▶ **What is required**
The data below holds a line containing "We ran ML-r2SCAN on HfCoSi" and a line containing "3. α-CaF₂, Li_Ca: ML-DD-RSH-CAM"; please quote exactly those two lines and every line between them, and nothing else.

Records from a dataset
........
Estimates, from a fitted model

ML-estimated bulk modulus K [GPa]:
TlGa(SO4)2: 35.7
Yb7Hg6As3Bi6: 52
La2Co3Si5: 125
rhombohedral Ge₆Ni₃Sr (R-3m): 105
AgBi₆CFe₂O₁₄: 78
C₂MgO₆Rb₂: 49.8
Sr-Mn-Bi compound SrMn₂Bi₂: 37.1
tungsten germanide W₃Ge: 289
cubic ClFe (Im-3m): 37.3
B₄P: 186
lithium tungsten molybdenum oxide Li₀.₄W₀.₃Mo₀.₇O₃: 69
Bi₂O₇PbTe: 96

Machine-learning estimates (not simulated directly):

## Ba2CrF6 (Cmce)
ML-r²SCAN+U shifted to the HSE06 gap results
Abbe number: 55.2

## KPa4Ag2Cl5O9 (I4mm)
ML-r²SCAN+rVV10 shifted to the HSE06 gap results
Abbe number: 24.9

## C5H4CuN3O (Pnma)
ML-r²SCAN+rVV10 shifted to the HSE06 gap results
Abbe number: 8.0

## CaRe2(NH3)4O8 (P-1)
ML-r²SCAN+rVV10 shifted to the HSE06 gap results
Abbe number: 33.0

## RbCd2CrF8 (Cmmm)
ML-r²SCAN+U shifted to the HSE06 gap results
Abbe number: 67

## C14H7N4O12Rb (P-1)
ML-r²SCAN+rVV10 shifted to the HSE06 gap results
Abbe number: 13.6

## Sr3PbCl8 (I4/mmm)
ML-r²SCAN+rVV10 shifted to the HSE06 gap results
Abbe number: 35.0

## Rb3Mg2Br5Cl2 (I4/mmm)
ML-r²SCAN+rVV10 shifted to the HSE06 gap results
Abbe number: 39.9

## C7H8LiN3O4 (P-1)
ML-r²SCAN+rVV10 shifted to the HSE06 gap results
Abbe number: 21.6

## Rb2GeF7 (C2/c)
ML-r²SCAN shifted to the HSE06 gap results
Abbe number: 39.7

## BeAl2Si3O10 (P-1)
ML-r²SCAN shifted to the HSE06 gap results
Abbe number: 92

## Li4CdHgPb2Cl12 (R3)
ML-r²SCAN shifted to the HSE06 gap with spin–orbit coupling results
Abbe number: 16.7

# Properties predicted by machine learning for real and hypothetical materials (not first-principles results)

## orthorhombic Cs<sub>6</sub>KLi<sub>2</sub>Br<sub>9</sub> (space group Pnma, orthorhombic), neutral Br vacancy, Br-rich limit
ML-r2SCAN+rVV10 results
formation energy: 4.11 eV

## monoclinic TaMo<sub>35</sub>N<sub>19</sub> (space group Cm, monoclinic), neutral N vacancy, N-rich limit
ML-r²SCAN results
formation energy: 0.57 eV

## cubic Mn<sub>3</sub>RhC (space group Pm-3m, cubic), neutral C vacancy, C-rich limit
ML-r²SCAN results
formation energy: 0.42 eV

## rhombohedral ErHfN<sub>2</sub> (space group R-3m, rhombohedral), neutral N vacancy, N-rich limit
ML-r²SCAN results
formation energy: 4.51 eV

## tetragonal AgGaSnSe<sub>4</sub> (space group I-4, tetragonal), neutral Se vacancy, Se-rich limit
ML-r2SCAN+rVV10 results
formation energy: 1.78 eV

## PtHg4 (space group Im-3m), neutral Pt vacancy, Pt-rich
ML-r²SCAN results
formation energy: 1.17 eV

## OsO2 (space group Pa-3), neutral Os vacancy, Os-rich
ML-r²SCAN results
formation energy: 2.69 eV

## triclinic CuTa<sub>2</sub>O<sub>6</sub> (space group P-1, triclinic), neutral O vacancy, O-rich limit
ML-r²SCAN results
formation energy: 3.84 eV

Output of a DFT surrogate:

The (211) surface of Ti3In5 (P-4b2) was studied in ML-r²SCAN, where its vacuum work function equals 4.18 eV.

The (110) surface of Co2Mo2H3 (Pbam) was studied in ML-r²SCAN, where its vacuum work function equals 4.36 eV.

Within ML-r2SCAN+rVV10, the (110) face of Y8CoPd7Sb8 (Pmn21, #31) is found to have a vacuum work function of 3.81 eV.

The (13-2) surface of Mg3Al4Zn12NiPd3 (C2/m) was studied in ML-r²SCAN, where its vacuum work function equals 4.24 eV.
Surrogate-model predictions for real and hypothetical materials (not calculations).

Calculations on the (102) face of Ba2Li6Ge2SbS11 (I-42m) with ML-r2SCAN+rVV10 yield a surface energy per unit area of 0.51 J m-2. Calculations on the (10-10) face of Sc6CoTe2 (P-62m) with ML-r2SCAN+rVV10 yield a surface energy per unit area of 0.93 J m-2. Calculations on the (310) surface of Sc3TlN (Pm-3m) with ML-r2SCAN+rVV10 yield a surface energy per unit area of 1.93 J m-2. Calculations on the (2-1-12) face of Pt7Zn2 (P-31m) with ML-r2SCAN+rVV10 yield a surface energy per unit area of 2.04 J m-2. With ML-r2SCAN+U, we obtain for the (100) surface of NiMo2O7 (Pbcn) a surface energy per unit area of 0.39 J m-2. Calculations on the (212) surface of La9Mg2In (P4/mmm) with ML-r2SCAN meta-GGA yield a surface energy per unit area of 0.80 J m-2. With ML-r2SCAN meta-GGA, we obtain for the (101) face of Au3NiIr5Zn (P1) a surface energy per unit area of 1.60 J m-2. Calculations on the (312) face of ReLi4N5 (I-4) with ML-r2SCAN meta-GGA yield a surface energy per unit area of 0.76 J m-2. Calculations on the (001) surface of Fe2InZn2 (Cmmm) with ML-r2SCAN meta-GGA yield a surface energy per unit area of 1.26 J m-2. With ML-r2SCAN meta-GGA, we obtain for the (100) face of SrScGe3 (I4mm) a surface energy per unit area of 0.61 J m-2. Calculations on the (-111) face of erbium orthoborate (P-1) with ML-r2SCAN meta-GGA yield a surface energy per unit area of 0.90 J m-2. With ML-r2SCAN meta-GGA, we obtain for the (001) surface of AgMg2AlO4 (I-42m) a surface energy per unit area of 1.55 J m-2. With ML-r2SCAN+rVV10, we obtain for the (110) face of Ge2ON2 (Cmc21) a surface energy per unit area of 1.71 J m-2. Calculations on the (111) face of Y2NiIrAl4 (Cm) with ML-r2SCAN meta-GGA yield a surface energy per unit area of 1.51 J m-2. Calculations on the (101) surface of BaGe2O5 (Pnma) with ML-r2SCAN meta-GGA yield a surface energy per unit area of 0.65 J m-2. With ML-r2SCAN meta-GGA, we obtain for the (0001) face of Cd3B2I12 (P-3) a surface energy per unit area of 0.03 J m-2. With ML-r2SCAN meta-GGA, we obtain for the (120) face of IrNb4 (I4/m) a surface energy per unit area of 2.72 J m-2. With ML-r2SCAN meta-GGA, we obtain for the (114) face of CaAg5F8 (I-4) a surface energy per unit area of 0.41 J m-2. With ML-r2SCAN+rVV10, we obtain for the (110) face of Zn6CoCuTe8 (P4mm) a surface energy per unit area of 0.47 J m-2. With ML-r2SCAN meta-GGA, we obtain for the (100) surface of BeCd3Te4 (P4/mbm) a surface energy per unit area of 0.25 J m-2. Calculations on the (010) face of Ga3SbTe2Se (Cm) with ML-r2SCAN+rVV10 yield a surface energy per unit area of 0.53 J m-2. With ML-r2SCAN meta-GGA, we obtain for the (201) face of ZrCr3Fe9Co7 (P42/mmc) a surface energy per unit area of 2.51 J m-2. With ML-r2SCAN meta-GGA, we obtain for the (31-2) face of Zr2ZnGa3 (Cm) a surface energy per unit area of 1.49 J m-2. Calculations on the (20-1) surface of K2LaBiTe4 (P2/m) with ML-r2SCAN+rVV10 yield a surface energy per unit area of 0.38 J m-2.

Machine-learning estimates for real and hypothetical materials (not simulated directly):

Calculations on Ge5H20C15S2 (space group Pcca, orthorhombic) with ML-r²SCAN yield an average linear thermal expansivity at T = 300 K of 20.7 ×10⁻⁶ K⁻¹.
Calculations on Hf2Ni14Sb6Ir7 (space group Fm-3m, cubic) with ML-r2SCAN, quasi-harmonic to first order yield a direction-averaged linear expansion coefficient αL(300 K) computed with the r2SCAN functional of 11.2 ×10⁻⁶ K⁻¹.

crystal, symmetry, method, ion-clamped dielectric constant
Ta₂AlGaO₈, P1, ML-DFT-HSE06, 4.22
SrSnF6, R-3, ML-DFT-HSE06, 1.92
CsAg3S2, P-3m1, ML-DFT-HSE06, 4.49
BiSnF7, P21/c, ML-DFT-HSE06, 2.48
CaW₂O₄, Pbcm, ML-r²SCANh, 6.21
Mg4SnO5, Cmcm, ML-r²SCAN and r²SCAN+rVV10, 4.36
Li2Ti12O25, P1, ML-DFT-HSE06, 4.58
LaInTeO6, P312, "ML-HSE06, on the structure from r²SCAN+U", 3.54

Estimates, from a fitted model

# ML-estimated work function [electron volts]; ML-estimated thermal conductivity k [W/mK]; ML-estimated incompressibility [GPa]; ML-estimated characteristic Debye temperature [kelvins]
Cr₇Te₈, 5.05, 3.45, 50, 210
SnAs₂S₆, 5.13, 2.24, 19, 210
AsTe₂, 5.00, 7.8, 34, 170
Eu₀.₈₅Ce₀.₁₅, 2.60, 1.20, 12, 120
LuB₆, 4.87, 42.4, 170, 590
YSe₆, 4.88, 7.4, 24, 170
KSnCl3, 4.53, 0.63, 17, 170
NiSbS₃, 5.20, 2.02, 41, 250
Cs₀.₉₂Rb₀.₀₈, 1.97, 15.3, 2.1, 42
SmB₀.₀₂Ga₅.₈₅, 4.01, 18.0, 68, 290
YMo₆Se₈, 5.01, 1.49, 77, 260
AlCuSN, 5.10, 7.6, 120, 420
Cu₀.₉₉Zn₀.₀₁, 4.66, 370, 140, 340
Bi1.75Sb0.25Te0.38Se2.62, 5.35, 0.71, 44, 180
TaC₀.₉₆₄₂Si₀.₀₂₉₈, 4.22, 41.7, 340, 580
CrO, 4.33, 15.2, 150, 510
Estimates from a network trained on simulations for materials that may not exist (not calculations).

We ran ML-r2SCAN on HfMg₂Zr₄UC₄ (P1) and found that its E_coh is 6.3 eV per atom.
When SrMg₂Si₃Se₄ (Fdd2) is calculated with ML-r2SCAN, the E_coh is 3.9 eV per atom.
We ran ML-r2SCAN on OAgSi (P4/nmm) and found that its E_coh is 4.6 eV per atom.
When NaSe (Cm) is calculated with ML-r²SCAN+rVV10, the E_coh is 2.8 eV per atom.
We ran ML-r2SCAN on Cu₃MgCr₈Se₁₆ (R3m) and found that its E_coh is 3.7 eV per atom.
We ran ML-r2SCAN on Nb₂Si₃As (Cmcm) and found that its E_coh is 5.5 eV per atom.
We ran ML-r²SCAN+rVV10 on TiTaSe₄ (C2/m) and found that its E_coh is 5.1 eV per atom.
When K₂Li₄Ti₃O₉ (Cc) is calculated with ML-r2SCAN, the E_coh is 5.4 eV per atom.
When Hf₆Zr₃N (Cmc2₁) is calculated with ML-r2SCAN, the E_coh is 6.4 eV per atom.
When Cs₂AgGdI₆ (Fm-3m) is calculated with ML-r²SCAN+rVV10, the E_coh is 3.2 eV per atom.
When PdPtOs (Pm) is calculated with ML-r2SCAN, the E_coh is 6.0 eV per atom.
We ran ML-r2SCAN on Ir₆PdO₆ (P2₁/m) and found that its E_coh is 5.4 eV per atom.
We ran ML-r2SCAN on HfCoSi (P-62m) and found that its E_coh is 6.0 eV per atom.
We ran ML-r2SCAN on Rb₂SrBeH₆ (P1) and found that its E_coh is 2.5 eV per atom.
We ran ML-r²SCAN+rVV10 on KBeBr₃ (C2/m) and found that its E_coh is 3.3 eV per atom.
We ran ML-r2SCAN on MgGa₄S₇ (Pmn2₁) and found that its E_coh is 3.7 eV per atom.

# Surrogate-model predictions for real and hypothetical materials (not simulated directly)

1. CdInAsS (R3m), C on As's site: ML-r2SCAN+rVV10 with HSE06 band edges (remark: further charges may be stable) transition level above valence band (0/-1) 0.02 eV
2. monoclinic AlIn₃N₄ (Pm), N_Al: ML-r2SCAN with HSE06 band edges (remark: further charges may be stable) transition level above valence band (0/-1) 1.62 eV
3. α-CaF₂, Li_Ca: ML-DD-RSH-CAM (remark: further charges may be stable) transition level above valence band (0/-1) 3.52 eV
4. olivine-type Mg₂SiSe₄, Si_Se: ML-DD-RSH-CAM (remark: further charges may be stable) transition level above valence band (0/-1) 2.37 eV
Ca3SnPd5Ru3 in Pm / ML-r²SCAN (remark: probably metallic, and in good metals electrons carry most of the heat) / minimum lattice thermal conductivity 0.709 W/m-K
ZrTi6Zn4O18 in P2_1/m / ML-r²SCAN+U / minimum lattice thermal conductivity 1.63 W/m-K
TiSbO4 in P21/c / ML-r²SCAN+U / minimum lattice thermal conductivity 1.74 W/m-K
Hf3NbSn2 in P-3m1 / ML-r²SCAN (remark: probably metallic, and in good metals electrons carry most of the heat) / minimum lattice thermal conductivity 0.643 W/m-K
CsK2Mn(PO4)2 in C2/m / ML-r²SCAN+U / minimum lattice thermal conductivity 0.96 W/m-K
ScMgCu4In2 in P4/mmm / ML-r²SCAN (remark: probably metallic, and in good metals electrons carry most of the heat) / minimum lattice thermal conductivity 0.85 W/m-K
BeCo4B4 in P4_2/n / ML-r²SCAN (remark: probably metallic, and in good metals electrons carry most of the heat) / minimum lattice thermal conductivity 2.35 W/m-K
Ba2Co4CuP3 in P-4m2 / ML-r²SCAN (remark: probably metallic, and in good metals electrons carry most of the heat) / minimum lattice thermal conductivity 0.84 W/m-K
InAlSeTe2 in Cmc2_1 / ML-r²SCAN+rVV10 / minimum lattice thermal conductivity 0.365 W/m-K
Cd2ZrGeAs4 in Pmn2_1 / ML-r²SCAN / minimum lattice thermal conductivity 0.532 W/m-K
LaRu3Si2 in P6/mmm / ML-r²SCAN (remark: probably metallic, and in good metals electrons carry most of the heat) / minimum lattice thermal conductivity 1.09 W/m-K
Sr3Sc4Al6In2Pt2Rh6 in P3m1 / ML-r²SCAN (remark: probably metallic, and in good metals electrons carry most of the heat) / minimum lattice thermal conductivity 0.679 W/m-K
Ba3CoGa in C2/m / ML-r²SCAN (remark: probably metallic, and in good metals electrons carry most of the heat) / minimum lattice thermal conductivity 0.216 W/m-K
Na2BiUO6 in P2_1/c / ML-r²SCAN / minimum lattice thermal conductivity 0.96 W/m-K
LiNiPdMg in Pmmm / ML-r²SCAN (remark: probably metallic, and in good metals electrons carry most of the heat) / minimum lattice thermal conductivity 1.03 W/m-K
SnSbF7 in P-1 / ML-r²SCAN / minimum lattice thermal conductivity 0.601 W/m-K
CdIr2Se4 in P-3m1 / ML-r²SCAN / minimum lattice thermal conductivity 0.485 W/m-K
AgPtSe4 in P2/c / ML-r²SCAN (remark: probably metallic, and in good metals electrons carry most of the heat) / minimum lattice thermal conductivity 0.442 W/m-K
ScNb6Sn in Pm-3 / ML-r²SCAN (remark: probably metallic, and in good metals electrons carry most of the heat) / minimum lattice thermal conductivity 0.819 W/m-K
BaMn2IrO7 in P312 / ML-r²SCAN+U / minimum lattice thermal conductivity 1.01 W/m-K
Ca4RhPt2 in R-3m / ML-r²SCAN (remark: probably metallic, and in good metals electrons carry most of the heat) / minimum lattice thermal conductivity 0.523 W/m-K
Sc11Ga2NiPt9Rh in R-3m / ML-r²SCAN (remark: probably metallic, and in good metals electrons carry most of the heat) / minimum lattice thermal conductivity 0.680 W/m-K
ordered LaIrIn1.5Ga0.5 in Cm / ML-r²SCAN (remark: probably metallic, and in good metals electrons carry most of the heat) / minimum lattice thermal conductivity 0.487 W/m-K
Y2CuAl2 in C2/m / ML-r²SCAN (remark: probably metallic, and in good metals electrons carry most of the heat) / minimum lattice thermal conductivity 0.822 W/m-K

Compound  Symmetry  Method  Optical anisotropy Δn (589 nm)
AlLu3Li4Ba8O16  P-1  ML-r2SCAN shifted to the HSE06 gap  0.025
VTa2O7F  P-1  ML-r2SCAN shifted to the HSE06 gap  0.3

Properties predicted by machine learning for possibly hypothetical materials.

orthorhombic FeMg₂Rh [Cmcm, #63], (010) surface plane; ML-r2SCAN; work function: 3.37 eV
In0.375Ga0.625As0.4375Sb0.5625/InP on InP(001); ML-HSE06+SOC (remark: this method failed a lab check); hole barrier from the first layer into the second: 1.04 eV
Values estimated by a neural network for possibly hypothetical materials

crystal	theory	remark	electron barrier [eV]
VIr3 (111)/Sb2TeSe2 (0001) Schottky contact	ML-r²SCAN+rVV10 with HSE06 band edges	this method failed a lab check	-0.2
NdGa2 (10-11)/InGaSb2 (001) [zincblende (100)] Schottky contact	ML-r²SCAN+rVV10 with HSE06 band edges	this method failed a lab check; 4f levels left out	0.1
monoclinic Mo3ZrRb2O12(100) slab (space group C2/c) | ML-r2SCAN | surface energy σ: 0.3 J/m2
tetragonal PdBiAgMn2F10 (space group I4mm) | ML-HSE06 | ε_∞: 2.8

Properties predicted by machine learning for real and hypothetical materials (not simulated directly)

Formula & Symmetry & Method & Remark & Highest optical phonon frequency at Γ [cm-1] \\
\hline
O12 P3 V1 Zr1 & R3c, #161 & ML-r²SCANh & without LO-TO splitting & 1281 \\
KMgAlP2 & I-4 & ML-r2SCAN & without LO-TO splitting & 418 \\
Al1 Ga4 Li8 P1 & Imma, #74 & ML-r2SCAN & without LO-TO splitting & 458 \\
ZnSn(BiO3)2 & R-3 & ML-r2SCAN & without LO-TO splitting & 627 \\
Ag1 Sc1 Si1 Zn1 & R3m, #160 & ML-r2SCAN & without LO-TO splitting & 328 \\
Al1 S4 Ti1 Zn2 & I-4, #82 & ML-r2SCAN & without LO-TO splitting & 409 \\
Cu3 Mo1 O6 & P-1, #2 & ML-HSE06 & without LO-TO splitting & 883 \\
Hf1 S4 Sn1 & C2/m, #12 & ML-r²SCAN+rVV10 & without LO-TO splitting & 339 \\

Task: estimate the ML-r²SCAN + spin-orbit coupling result for ordered Rb₀.₂₅Na₀.₇₅MgF₃ in Im3̄, no. 204.
Answer: r2SCAN E_g w/ SOC 7.84 eV

Q: What does ML-r2SCAN give for LiAlZn₂Ga₃Ni₂ in I4/mmm, no. 139?
A: The intensity reflection coefficient at 650 nm is 61.1 %.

ML estimates for real and hypothetical materials:

We ran ML-r2SCAN on monoclinic BaV₃Fe₄Si₂Ni₆ in Cm and found that its bulk modulus B is 118 GPa.

When tetragonal Ba₈Y₇ZnNi₈ in P4̄ is calculated with ML-r²SCAN+rVV10, the bulk modulus B is 24.3 GPa.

Crystal	Method	Remark	Result
InAs0.5625P0.4375/In0.0625Al0.9375As on GaAs(110)	ML-HSE06 with spin–orbit coupling	this method failed a lab check	ΔEv (InAs0.5625P0.4375 relative to In0.0625Al0.9375As) 0.6 eV
SiGe (Ge fraction 0.625)/Zn0.25Cd0.3125Mg0.4375Se heterojunction on a (001) InP substrate	ML-HSE06 with spin–orbit coupling	this method failed a lab check	ΔEv (Si0.375Ge0.625 relative to Zn0.25Cd0.3125Mg0.4375Se) 1.6 eV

Surrogate-model predictions for known or invented materials:

ML-r²SCAN with spin–orbit coupling run on Al₂BaTe₄ (I422) finished: r2SCAN gap with the coupling = 1.79 eV
ML-r²SCAN with spin–orbit coupling run on Cu₂Zn₃Te₅Br₃Cl₂ (Cm) finished: r2SCAN gap with the coupling = 0.52 eV
ML-r²SCAN with spin–orbit coupling run on Be₄MgO₅ (P3m1) finished: r2SCAN gap with the coupling = 6.06 eV
ML-r²SCAN with spin–orbit coupling run on C14H20Cl4N2O4La (P-1) finished: r2SCAN gap with the coupling = 3.36 eV
ML-r²SCAN with spin–orbit coupling run on Si₁₀H₁₂O₃N₂ (P1) finished: r2SCAN gap with the coupling = 3.09 eV
ML-r²SCAN with spin–orbit coupling run on SnBaSeS (Pmm2) finished: r2SCAN gap with the coupling = 0.38 eV
ML-r²SCAN with spin–orbit coupling run on Mo₂TmKO₈ (C2/c) (remark: 4f levels left out) finished: r2SCAN gap with the coupling = 3.65 eV
ML-r²SCAN with spin–orbit coupling run on RhIBr2 (C2/m) finished: r2SCAN gap with the coupling = 1.13 eV
ML-r²SCAN with spin–orbit coupling run on C₁₅H₁₅ClMo₄O₄ (P1̄) finished: r2SCAN gap with the coupling = 1.76 eV
ML-r²SCAN with spin–orbit coupling run on InAgF₄ (I4/mcm) finished: r2SCAN gap with the coupling = 1.13 eV
ML-r²SCAN with spin–orbit coupling run on BiC₃P₃H₆S₆ (P1̄) finished: r2SCAN gap with the coupling = 2.05 eV
ML-r²SCAN with spin–orbit coupling run on V₂Be₂BaO₈ (R3̄) finished: r2SCAN gap with the coupling = 3.81 eV
ML-r²SCAN with spin–orbit coupling run on TmO₂H₂Cl (P2₁/m) (remark: 4f levels left out) finished: r2SCAN gap with the coupling = 5.30 eV
ML-r²SCAN with spin–orbit coupling run on MgHfWO6 (R3) finished: r2SCAN gap with the coupling = 3.52 eV
ML-r²SCAN with spin–orbit coupling run on P₄N₄Cl₈ (P4₂/n) finished: r2SCAN gap with the coupling = 4.64 eV
ML-r²SCAN with spin–orbit coupling run on C18H14V2O2S2 (P21/c) finished: r2SCAN gap with the coupling = 1.89 eV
........
▶ **Solution**
We ran ML-r2SCAN on HfCoSi (P-62m) and found that its E_coh is 6.0 eV per atom.
We ran ML-r2SCAN on Rb₂SrBeH₆ (P1) and found that its E_coh is 2.5 eV per atom.
We ran ML-r²SCAN+rVV10 on KBeBr₃ (C2/m) and found that its E_coh is 3.3 eV per atom.
We ran ML-r2SCAN on MgGa₄S₇ (Pmn2₁) and found that its E_coh is 3.7 eV per atom.

# Surrogate-model predictions for real and hypothetical materials (not simulated directly)

1. CdInAsS (R3m), C on As's site: ML-r2SCAN+rVV10 with HSE06 band edges (remark: further charges may be stable) transition level above valence band (0/-1) 0.02 eV
2. monoclinic AlIn₃N₄ (Pm), N_Al: ML-r2SCAN with HSE06 band edges (remark: further charges may be stable) transition level above valence band (0/-1) 1.62 eV
3. α-CaF₂, Li_Ca: ML-DD-RSH-CAM (remark: further charges may be stable) transition level above valence band (0/-1) 3.52 eV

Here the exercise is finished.